Aim of the task >> Beneath this line is the data. Output exactly the lines from the line with "tetragonal copper dialuminide" to the line with "cubic cobalt disilicide", both ends included, and nothing more.
****************
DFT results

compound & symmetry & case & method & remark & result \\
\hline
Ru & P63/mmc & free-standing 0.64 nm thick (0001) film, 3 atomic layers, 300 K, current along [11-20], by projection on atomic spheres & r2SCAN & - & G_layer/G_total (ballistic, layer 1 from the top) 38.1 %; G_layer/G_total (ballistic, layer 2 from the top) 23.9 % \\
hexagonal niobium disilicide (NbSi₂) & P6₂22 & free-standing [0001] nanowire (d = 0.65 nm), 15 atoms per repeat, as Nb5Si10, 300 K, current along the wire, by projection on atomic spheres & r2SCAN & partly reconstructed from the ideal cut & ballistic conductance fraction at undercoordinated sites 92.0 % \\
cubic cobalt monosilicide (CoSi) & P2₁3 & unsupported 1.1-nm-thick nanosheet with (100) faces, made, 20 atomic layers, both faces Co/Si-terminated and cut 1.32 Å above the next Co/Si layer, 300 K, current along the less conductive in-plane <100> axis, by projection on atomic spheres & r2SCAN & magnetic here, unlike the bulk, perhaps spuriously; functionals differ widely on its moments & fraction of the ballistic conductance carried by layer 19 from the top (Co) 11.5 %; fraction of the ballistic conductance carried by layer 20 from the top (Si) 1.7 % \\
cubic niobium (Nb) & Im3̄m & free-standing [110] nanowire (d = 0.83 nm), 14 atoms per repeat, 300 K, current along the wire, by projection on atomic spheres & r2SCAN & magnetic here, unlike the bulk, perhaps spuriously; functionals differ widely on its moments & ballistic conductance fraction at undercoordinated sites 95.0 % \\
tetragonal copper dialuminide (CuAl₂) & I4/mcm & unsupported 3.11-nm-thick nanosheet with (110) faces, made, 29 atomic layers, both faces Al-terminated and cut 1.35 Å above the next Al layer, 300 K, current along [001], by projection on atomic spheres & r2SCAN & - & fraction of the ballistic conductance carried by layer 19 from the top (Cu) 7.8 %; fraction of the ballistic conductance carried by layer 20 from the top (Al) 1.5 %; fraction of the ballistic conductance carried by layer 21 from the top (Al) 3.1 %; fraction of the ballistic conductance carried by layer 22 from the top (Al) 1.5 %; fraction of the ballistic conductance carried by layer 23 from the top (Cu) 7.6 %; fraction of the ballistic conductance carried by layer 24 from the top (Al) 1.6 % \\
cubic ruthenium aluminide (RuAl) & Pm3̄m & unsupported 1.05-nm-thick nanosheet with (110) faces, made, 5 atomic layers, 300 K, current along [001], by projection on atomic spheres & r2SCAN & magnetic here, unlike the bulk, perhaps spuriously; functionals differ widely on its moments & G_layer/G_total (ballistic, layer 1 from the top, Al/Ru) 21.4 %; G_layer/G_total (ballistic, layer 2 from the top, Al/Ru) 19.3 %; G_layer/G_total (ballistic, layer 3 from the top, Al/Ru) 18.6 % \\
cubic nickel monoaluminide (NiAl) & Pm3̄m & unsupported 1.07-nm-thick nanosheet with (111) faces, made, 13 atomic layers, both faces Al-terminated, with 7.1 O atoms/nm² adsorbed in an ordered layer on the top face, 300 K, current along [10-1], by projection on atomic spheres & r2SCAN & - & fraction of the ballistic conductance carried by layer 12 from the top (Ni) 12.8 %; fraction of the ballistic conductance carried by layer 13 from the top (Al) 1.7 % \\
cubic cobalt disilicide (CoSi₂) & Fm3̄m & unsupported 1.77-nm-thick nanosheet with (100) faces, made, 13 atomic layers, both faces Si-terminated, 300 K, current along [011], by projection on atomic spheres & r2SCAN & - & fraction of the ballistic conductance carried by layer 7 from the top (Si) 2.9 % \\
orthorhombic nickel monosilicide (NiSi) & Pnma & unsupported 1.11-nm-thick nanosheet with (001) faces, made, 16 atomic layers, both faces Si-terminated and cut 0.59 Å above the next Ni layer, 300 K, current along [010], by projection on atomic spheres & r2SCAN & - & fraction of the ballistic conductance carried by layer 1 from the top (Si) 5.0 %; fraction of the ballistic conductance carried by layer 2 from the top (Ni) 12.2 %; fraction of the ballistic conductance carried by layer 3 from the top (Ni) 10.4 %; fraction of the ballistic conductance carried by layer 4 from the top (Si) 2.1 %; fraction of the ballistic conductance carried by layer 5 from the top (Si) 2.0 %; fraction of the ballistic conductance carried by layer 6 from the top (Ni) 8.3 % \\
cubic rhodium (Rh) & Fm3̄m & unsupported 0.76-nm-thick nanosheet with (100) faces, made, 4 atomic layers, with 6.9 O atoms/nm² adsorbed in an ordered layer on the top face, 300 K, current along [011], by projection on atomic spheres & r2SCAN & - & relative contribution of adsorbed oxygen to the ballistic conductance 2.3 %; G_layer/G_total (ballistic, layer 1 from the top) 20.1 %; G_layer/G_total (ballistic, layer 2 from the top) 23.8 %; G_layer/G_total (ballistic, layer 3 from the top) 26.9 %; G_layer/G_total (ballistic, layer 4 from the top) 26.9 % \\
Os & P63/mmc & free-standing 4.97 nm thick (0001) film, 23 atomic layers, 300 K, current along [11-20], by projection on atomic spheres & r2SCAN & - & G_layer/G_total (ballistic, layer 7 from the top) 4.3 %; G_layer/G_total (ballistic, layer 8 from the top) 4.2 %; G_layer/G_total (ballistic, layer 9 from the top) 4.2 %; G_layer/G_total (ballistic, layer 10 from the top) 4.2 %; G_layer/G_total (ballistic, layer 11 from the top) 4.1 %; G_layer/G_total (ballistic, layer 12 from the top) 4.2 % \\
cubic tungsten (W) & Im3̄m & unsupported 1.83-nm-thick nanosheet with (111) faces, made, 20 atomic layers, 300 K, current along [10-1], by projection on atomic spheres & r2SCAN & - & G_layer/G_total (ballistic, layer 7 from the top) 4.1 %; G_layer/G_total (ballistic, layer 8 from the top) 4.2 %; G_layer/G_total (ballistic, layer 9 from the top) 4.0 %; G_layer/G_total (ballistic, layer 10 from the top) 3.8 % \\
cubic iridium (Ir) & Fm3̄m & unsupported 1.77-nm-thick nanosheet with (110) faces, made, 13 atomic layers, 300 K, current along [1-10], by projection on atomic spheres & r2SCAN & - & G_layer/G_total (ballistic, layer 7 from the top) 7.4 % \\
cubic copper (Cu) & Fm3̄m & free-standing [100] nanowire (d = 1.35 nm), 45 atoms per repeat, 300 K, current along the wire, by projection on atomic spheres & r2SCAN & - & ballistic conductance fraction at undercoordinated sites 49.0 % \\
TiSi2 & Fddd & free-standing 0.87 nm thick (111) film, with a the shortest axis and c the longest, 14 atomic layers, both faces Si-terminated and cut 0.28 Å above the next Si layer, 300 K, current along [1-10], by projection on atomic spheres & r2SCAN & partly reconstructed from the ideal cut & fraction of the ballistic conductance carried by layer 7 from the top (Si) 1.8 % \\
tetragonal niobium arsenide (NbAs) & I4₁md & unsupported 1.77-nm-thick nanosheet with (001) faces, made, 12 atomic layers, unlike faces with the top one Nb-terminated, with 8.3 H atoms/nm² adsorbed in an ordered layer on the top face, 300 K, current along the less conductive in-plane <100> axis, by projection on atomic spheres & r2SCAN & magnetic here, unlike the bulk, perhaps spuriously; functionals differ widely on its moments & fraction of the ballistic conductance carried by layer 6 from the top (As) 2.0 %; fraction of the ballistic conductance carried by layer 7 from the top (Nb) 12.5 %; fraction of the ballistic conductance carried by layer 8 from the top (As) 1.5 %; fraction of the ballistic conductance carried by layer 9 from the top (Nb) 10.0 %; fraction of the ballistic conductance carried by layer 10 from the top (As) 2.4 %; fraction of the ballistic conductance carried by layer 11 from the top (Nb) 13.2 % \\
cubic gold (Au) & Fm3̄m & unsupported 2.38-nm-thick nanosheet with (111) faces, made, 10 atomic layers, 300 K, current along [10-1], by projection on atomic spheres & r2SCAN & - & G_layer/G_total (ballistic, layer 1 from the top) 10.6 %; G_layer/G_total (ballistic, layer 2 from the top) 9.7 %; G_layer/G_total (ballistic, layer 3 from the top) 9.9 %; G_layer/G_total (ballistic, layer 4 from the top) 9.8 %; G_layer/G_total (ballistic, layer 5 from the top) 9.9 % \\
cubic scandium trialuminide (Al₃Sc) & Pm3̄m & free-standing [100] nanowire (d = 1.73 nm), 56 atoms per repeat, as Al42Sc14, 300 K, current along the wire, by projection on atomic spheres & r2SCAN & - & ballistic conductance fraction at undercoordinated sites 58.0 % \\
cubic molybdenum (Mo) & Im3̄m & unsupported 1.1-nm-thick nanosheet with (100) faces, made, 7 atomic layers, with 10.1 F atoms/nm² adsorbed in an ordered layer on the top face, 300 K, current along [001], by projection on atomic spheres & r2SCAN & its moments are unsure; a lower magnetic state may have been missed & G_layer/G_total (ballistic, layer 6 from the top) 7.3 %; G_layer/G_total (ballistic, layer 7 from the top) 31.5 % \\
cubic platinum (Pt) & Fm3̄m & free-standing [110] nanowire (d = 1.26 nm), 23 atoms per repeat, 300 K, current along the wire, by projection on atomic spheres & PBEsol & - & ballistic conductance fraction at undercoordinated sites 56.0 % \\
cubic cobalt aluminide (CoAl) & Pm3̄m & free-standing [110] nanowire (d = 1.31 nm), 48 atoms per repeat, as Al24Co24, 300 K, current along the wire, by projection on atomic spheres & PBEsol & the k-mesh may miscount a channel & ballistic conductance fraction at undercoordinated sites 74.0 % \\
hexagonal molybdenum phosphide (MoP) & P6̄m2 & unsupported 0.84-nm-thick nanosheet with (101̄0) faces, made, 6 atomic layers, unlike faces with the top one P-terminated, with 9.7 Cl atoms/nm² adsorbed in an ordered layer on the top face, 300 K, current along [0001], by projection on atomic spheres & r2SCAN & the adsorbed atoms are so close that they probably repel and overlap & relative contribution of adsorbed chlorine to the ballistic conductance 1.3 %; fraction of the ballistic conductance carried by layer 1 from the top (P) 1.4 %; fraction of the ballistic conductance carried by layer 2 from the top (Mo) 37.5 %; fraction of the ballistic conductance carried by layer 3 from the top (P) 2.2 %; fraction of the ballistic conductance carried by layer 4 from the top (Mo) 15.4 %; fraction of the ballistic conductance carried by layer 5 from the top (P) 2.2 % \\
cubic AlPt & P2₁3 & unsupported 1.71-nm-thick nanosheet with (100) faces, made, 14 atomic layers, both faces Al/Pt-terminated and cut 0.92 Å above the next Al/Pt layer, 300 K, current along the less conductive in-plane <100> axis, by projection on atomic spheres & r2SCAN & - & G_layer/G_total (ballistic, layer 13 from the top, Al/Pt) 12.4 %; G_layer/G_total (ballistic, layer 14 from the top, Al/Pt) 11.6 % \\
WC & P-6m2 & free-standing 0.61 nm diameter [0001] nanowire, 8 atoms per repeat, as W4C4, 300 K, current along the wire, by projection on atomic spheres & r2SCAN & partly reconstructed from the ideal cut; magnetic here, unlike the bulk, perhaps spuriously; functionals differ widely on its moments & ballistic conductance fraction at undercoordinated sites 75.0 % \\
****************
Reply to the exercise >>
tetragonal copper dialuminide (CuAl₂) & I4/mcm & unsupported 3.11-nm-thick nanosheet with (110) faces, made, 29 atomic layers, both faces Al-terminated and cut 1.35 Å above the next Al layer, 300 K, current along [001], by projection on atomic spheres & r2SCAN & - & fraction of the ballistic conductance carried by layer 19 from the top (Cu) 7.8 %; fraction of the ballistic conductance carried by layer 20 from the top (Al) 1.5 %; fraction of the ballistic conductance carried by layer 21 from the top (Al) 3.1 %; fraction of the ballistic conductance carried by layer 22 from the top (Al) 1.5 %; fraction of the ballistic conductance carried by layer 23 from the top (Cu) 7.6 %; fraction of the ballistic conductance carried by layer 24 from the top (Al) 1.6 % \\
cubic ruthenium aluminide (RuAl) & Pm3̄m & unsupported 1.05-nm-thick nanosheet with (110) faces, made, 5 atomic layers, 300 K, current along [001], by projection on atomic spheres & r2SCAN & magnetic here, unlike the bulk, perhaps spuriously; functionals differ widely on its moments & G_layer/G_total (ballistic, layer 1 from the top, Al/Ru) 21.4 %; G_layer/G_total (ballistic, layer 2 from the top, Al/Ru) 19.3 %; G_layer/G_total (ballistic, layer 3 from the top, Al/Ru) 18.6 % \\
cubic nickel monoaluminide (NiAl) & Pm3̄m & unsupported 1.07-nm-thick nanosheet with (111) faces, made, 13 atomic layers, both faces Al-terminated, with 7.1 O atoms/nm² adsorbed in an ordered layer on the top face, 300 K, current along [10-1], by projection on atomic spheres & r2SCAN & - & fraction of the ballistic conductance carried by layer 12 from the top (Ni) 12.8 %; fraction of the ballistic conductance carried by layer 13 from the top (Al) 1.7 % \\
cubic cobalt disilicide (CoSi₂) & Fm3̄m & unsupported 1.77-nm-thick nanosheet with (100) faces, made, 13 atomic layers, both faces Si-terminated, 300 K, current along [011], by projection on atomic spheres & r2SCAN & - & fraction of the ballistic conductance carried by layer 7 from the top (Si) 2.9 % \\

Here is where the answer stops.